**Aim of the task**. Filter the listing so that only lines with the word "yield" remain.

**Supplied data**.
########
DFT results

Calculations on a B substitutional on Si neighboring a Si-site vacancy in zincblende Si0.5Ge0.5 (an ordered alloy, charge -1, spin 1, about Cs symmetry, nucleus: Ge with 3 Si at 2.42 Å, with the most spin) with HSE06 hybrid DFT (remark: the isotropic part lacks core polarization) yield a ⁷³Ge Fermi contact hyperfine interaction of -110 MHz and a ⁷³Ge dipolar hyperfine constant T (A∥ = a_iso + 2T) of -7.37 MHz.

Calculations on a vacancy of Ge next to a vacancy of O in rutile GeO2 [P42/mnm] (charge -1, spin 1/2, about Cs symmetry, nucleus: Ge with 6 O at 1.74 to 1.96 Å, 1.91 Å from the atom with the most spin) with PBEsol on HSE06 geometries (remark: the isotropic part lacks core polarization) yield a ⁷³Ge Fermi contact hyperfine interaction of 11.5 MHz and a ⁷³Ge dipolar hyperfine constant T (A∥ = a_iso + 2T) of 0.22 MHz.

With DD-PBE0 on HSE06 geometries, we obtain for a lattice vacancy neighboring a lattice vacancy in alpha-Ge (at the measured lattice, charge -1, spin 1/2, about Cs symmetry, nucleus: Ge with 3 Ge at 2.48 to 2.50 Å, 3.42 Å from the atom with the most spin) (remark: this charge is never the stable one; may be spin-contaminated; the isotropic part lacks core polarization) a ⁷³Ge Fermi contact hyperfine interaction of -13.1 MHz and a ⁷³Ge dipolar hyperfine constant T (A∥ = a_iso + 2T) of -0.56 MHz.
########
**Problem solution**.
Calculations on a B substitutional on Si neighboring a Si-site vacancy in zincblende Si0.5Ge0.5 (an ordered alloy, charge -1, spin 1, about Cs symmetry, nucleus: Ge with 3 Si at 2.42 Å, with the most spin) with HSE06 hybrid DFT (remark: the isotropic part lacks core polarization) yield a ⁷³Ge Fermi contact hyperfine interaction of -110 MHz and a ⁷³Ge dipolar hyperfine constant T (A∥ = a_iso + 2T) of -7.37 MHz.
Calculations on a vacancy of Ge next to a vacancy of O in rutile GeO2 [P42/mnm] (charge -1, spin 1/2, about Cs symmetry, nucleus: Ge with 6 O at 1.74 to 1.96 Å, 1.91 Å from the atom with the most spin) with PBEsol on HSE06 geometries (remark: the isotropic part lacks core polarization) yield a ⁷³Ge Fermi contact hyperfine interaction of 11.5 MHz and a ⁷³Ge dipolar hyperfine constant T (A∥ = a_iso + 2T) of 0.22 MHz.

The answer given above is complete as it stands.